### WORK INSTRUCTIONS
Everything from the line with "formula & symmetry" to the last line of the material below is what to reproduce, exactly and with no other lines.

### SOURCE DATA
*** Begin section ***

DFT results

formula & symmetry & system & theory & surface energy σ [J/m²] \\
\hline
In$_6$Li$_2$Na & Immm & (110) facet & r²SCAN & 0.5 \\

*** End section ***

### ANSWER FOR THE TASK
formula & symmetry & system & theory & surface energy σ [J/m²] \\
\hline
In$_6$Li$_2$Na & Immm & (110) facet & r²SCAN & 0.5 \\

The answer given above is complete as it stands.